Copy out all the entries word for word.
::: Data provided :::
First-principles data

We ran r²SCAN on Ca1 Cu2 Ni1 (R-3m) and found that its occupation n_3d per Ni atom is 9.1, its E_F-referenced center of mass of the occupied Ni 3d partial DOS is -1.42 eV, its occupation n_3d per Cu atom is 9.8 and its E_F-referenced center of mass of the occupied Cu 3d partial DOS is -3.24 eV.

When Ga1 N1 Ti3 (P4/mbm) is calculated with r²SCAN, the occupation n_2p per N atom is 4.2 and the E_F-referenced center of mass of the occupied N 2p partial DOS is -5.48 eV.

When S6 Sb1 Y3 (Cmc2_1) is calculated with r²SCAN, the occupation n_4d per Y atom is 1.7, the occupation n_5s per Sb atom is 1.9, the VBM-referenced center of mass of the occupied Sb 5s partial DOS is -8.30 eV, the occupation n_5p per Sb atom is 2.3, the occupation n_3p per S atom is 4.7 and the VBM-referenced center of mass of the occupied S 3p partial DOS is -2.60 eV.

We ran r²SCAN on BaSrCaMgSi2O8 (P3m1) and found that its occupation n_5p per Ba atom is 5.9, its VBM-referenced center of mass of the occupied Ba 5p partial DOS is -10.04 eV, its occupation n_3p per Si atom is 0.9, its VBM-referenced center of mass of the occupied Si 3p partial DOS is -3.55 eV, its occupation n_2p per O atom is 5.3 and its VBM-referenced center of mass of the occupied O 2p partial DOS is -2.05 eV.

When MgZrO3 (magnesium zirconium trioxide) (R3c) is calculated with r²SCAN, the occupation n_4d per Zr atom is 1.8, the VBM-referenced center of mass of the occupied Zr 4d partial DOS is -2.64 eV, the occupation n_2p per O atom is 5.1 and the VBM-referenced center of mass of the occupied O 2p partial DOS is -1.55 eV.

When Ge1 Mn2 Zn1 (P4/mmm) is calculated with r²SCAN, the occupation n_3d per Mn atom is 5.8, the E_F-referenced center of mass of the occupied Mn 3d partial DOS is -2.64 eV, the occupation n_3d per Zn atom is 9.9, the E_F-referenced center of mass of the occupied Zn 3d partial DOS is -7.70 eV, the occupation n_4s per Ge atom is 1.6 and the E_F-referenced center of mass of the occupied Ge 4s partial DOS is -9.44 eV.

When Ag1 Al1 Pd1 Sc1 (F-43m) is calculated with r²SCAN, the occupation n_3d per Sc atom is 1.8, the E_F-referenced center of mass of the occupied Sc 3d partial DOS is -2.41 eV, the occupation n_4d per Pd atom is 9.3, the E_F-referenced center of mass of the occupied Pd 4d partial DOS is -3.50 eV, the occupation n_4d per Ag atom is 9.7 and the E_F-referenced center of mass of the occupied Ag 4d partial DOS is -5.75 eV.

We ran r2SCAN+rVV10 on Sb6 Sn1 Te10 (R-3m) and found that its occupation n_5s per Sn atom is 1.9, its VBM-referenced center of mass of the occupied Sn 5s partial DOS is -6.37 eV, its occupation n_5p per Sn atom is 2.0, its occupation n_5s per Sb atom is 1.9, its VBM-referenced center of mass of the occupied Sb 5s partial DOS is -9.24 eV and its occupation n_5p per Sb atom is 2.8.

When Gd1 Te4 Th1 (Imm2) is calculated with r2SCAN+rVV10, the occupation n_5d per Gd atom is 2.0, the occupation n_4f per Gd atom is 7.1, the E_F-referenced center of mass of the occupied Gd 4f partial DOS is -6.01 eV, the occupation n_6d per Th atom is 2.6, the occupation n_5f per Th atom is 0.6 and the E_F-referenced center of mass of the occupied Th 5f partial DOS is -2.12 eV.

When Ba2 Nb3 O12 W1 (R-3m) is calculated with r2SCAN+U, the occupation n_2p per O atom is 4.9 and the VBM-referenced center of mass of the occupied O 2p partial DOS is -4.10 eV.

We ran r²SCAN on LaRhGeF (P4/nmm) and found that its occupation n_4s per Ge atom is 1.4, its E_F-referenced center of mass of the occupied Ge 4s partial DOS is -9.24 eV, its occupation n_4p per Ge atom is 2.8, its E_F-referenced center of mass of the occupied Ge 4p partial DOS is -3.21 eV, its occupation n_2p per F atom is 5.5 and its E_F-referenced center of mass of the occupied F 2p partial DOS is -7.66 eV.

We ran r2SCAN+rVV10 on Br6 Cs1 Cu1 Tc1 (P312) and found that its occupation n_4p per Br atom is 5.4 and its VBM-referenced center of mass of the occupied Br 4p partial DOS is -3.33 eV.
:::
### Result of this task
First-principles data

We ran r²SCAN on Ca1 Cu2 Ni1 (R-3m) and found that its occupation n_3d per Ni atom is 9.1, its E_F-referenced center of mass of the occupied Ni 3d partial DOS is -1.42 eV, its occupation n_3d per Cu atom is 9.8 and its E_F-referenced center of mass of the occupied Cu 3d partial DOS is -3.24 eV.

When Ga1 N1 Ti3 (P4/mbm) is calculated with r²SCAN, the occupation n_2p per N atom is 4.2 and the E_F-referenced center of mass of the occupied N 2p partial DOS is -5.48 eV.

When S6 Sb1 Y3 (Cmc2_1) is calculated with r²SCAN, the occupation n_4d per Y atom is 1.7, the occupation n_5s per Sb atom is 1.9, the VBM-referenced center of mass of the occupied Sb 5s partial DOS is -8.30 eV, the occupation n_5p per Sb atom is 2.3, the occupation n_3p per S atom is 4.7 and the VBM-referenced center of mass of the occupied S 3p partial DOS is -2.60 eV.

We ran r²SCAN on BaSrCaMgSi2O8 (P3m1) and found that its occupation n_5p per Ba atom is 5.9, its VBM-referenced center of mass of the occupied Ba 5p partial DOS is -10.04 eV, its occupation n_3p per Si atom is 0.9, its VBM-referenced center of mass of the occupied Si 3p partial DOS is -3.55 eV, its occupation n_2p per O atom is 5.3 and its VBM-referenced center of mass of the occupied O 2p partial DOS is -2.05 eV.

When MgZrO3 (magnesium zirconium trioxide) (R3c) is calculated with r²SCAN, the occupation n_4d per Zr atom is 1.8, the VBM-referenced center of mass of the occupied Zr 4d partial DOS is -2.64 eV, the occupation n_2p per O atom is 5.1 and the VBM-referenced center of mass of the occupied O 2p partial DOS is -1.55 eV.

When Ge1 Mn2 Zn1 (P4/mmm) is calculated with r²SCAN, the occupation n_3d per Mn atom is 5.8, the E_F-referenced center of mass of the occupied Mn 3d partial DOS is -2.64 eV, the occupation n_3d per Zn atom is 9.9, the E_F-referenced center of mass of the occupied Zn 3d partial DOS is -7.70 eV, the occupation n_4s per Ge atom is 1.6 and the E_F-referenced center of mass of the occupied Ge 4s partial DOS is -9.44 eV.

When Ag1 Al1 Pd1 Sc1 (F-43m) is calculated with r²SCAN, the occupation n_3d per Sc atom is 1.8, the E_F-referenced center of mass of the occupied Sc 3d partial DOS is -2.41 eV, the occupation n_4d per Pd atom is 9.3, the E_F-referenced center of mass of the occupied Pd 4d partial DOS is -3.50 eV, the occupation n_4d per Ag atom is 9.7 and the E_F-referenced center of mass of the occupied Ag 4d partial DOS is -5.75 eV.

We ran r2SCAN+rVV10 on Sb6 Sn1 Te10 (R-3m) and found that its occupation n_5s per Sn atom is 1.9, its VBM-referenced center of mass of the occupied Sn 5s partial DOS is -6.37 eV, its occupation n_5p per Sn atom is 2.0, its occupation n_5s per Sb atom is 1.9, its VBM-referenced center of mass of the occupied Sb 5s partial DOS is -9.24 eV and its occupation n_5p per Sb atom is 2.8.

When Gd1 Te4 Th1 (Imm2) is calculated with r2SCAN+rVV10, the occupation n_5d per Gd atom is 2.0, the occupation n_4f per Gd atom is 7.1, the E_F-referenced center of mass of the occupied Gd 4f partial DOS is -6.01 eV, the occupation n_6d per Th atom is 2.6, the occupation n_5f per Th atom is 0.6 and the E_F-referenced center of mass of the occupied Th 5f partial DOS is -2.12 eV.

When Ba2 Nb3 O12 W1 (R-3m) is calculated with r2SCAN+U, the occupation n_2p per O atom is 4.9 and the VBM-referenced center of mass of the occupied O 2p partial DOS is -4.10 eV.

We ran r²SCAN on LaRhGeF (P4/nmm) and found that its occupation n_4s per Ge atom is 1.4, its E_F-referenced center of mass of the occupied Ge 4s partial DOS is -9.24 eV, its occupation n_4p per Ge atom is 2.8, its E_F-referenced center of mass of the occupied Ge 4p partial DOS is -3.21 eV, its occupation n_2p per F atom is 5.5 and its E_F-referenced center of mass of the occupied F 2p partial DOS is -7.66 eV.

We ran r2SCAN+rVV10 on Br6 Cs1 Cu1 Tc1 (P312) and found that its occupation n_4p per Br atom is 5.4 and its VBM-referenced center of mass of the occupied Br 4p partial DOS is -3.33 eV.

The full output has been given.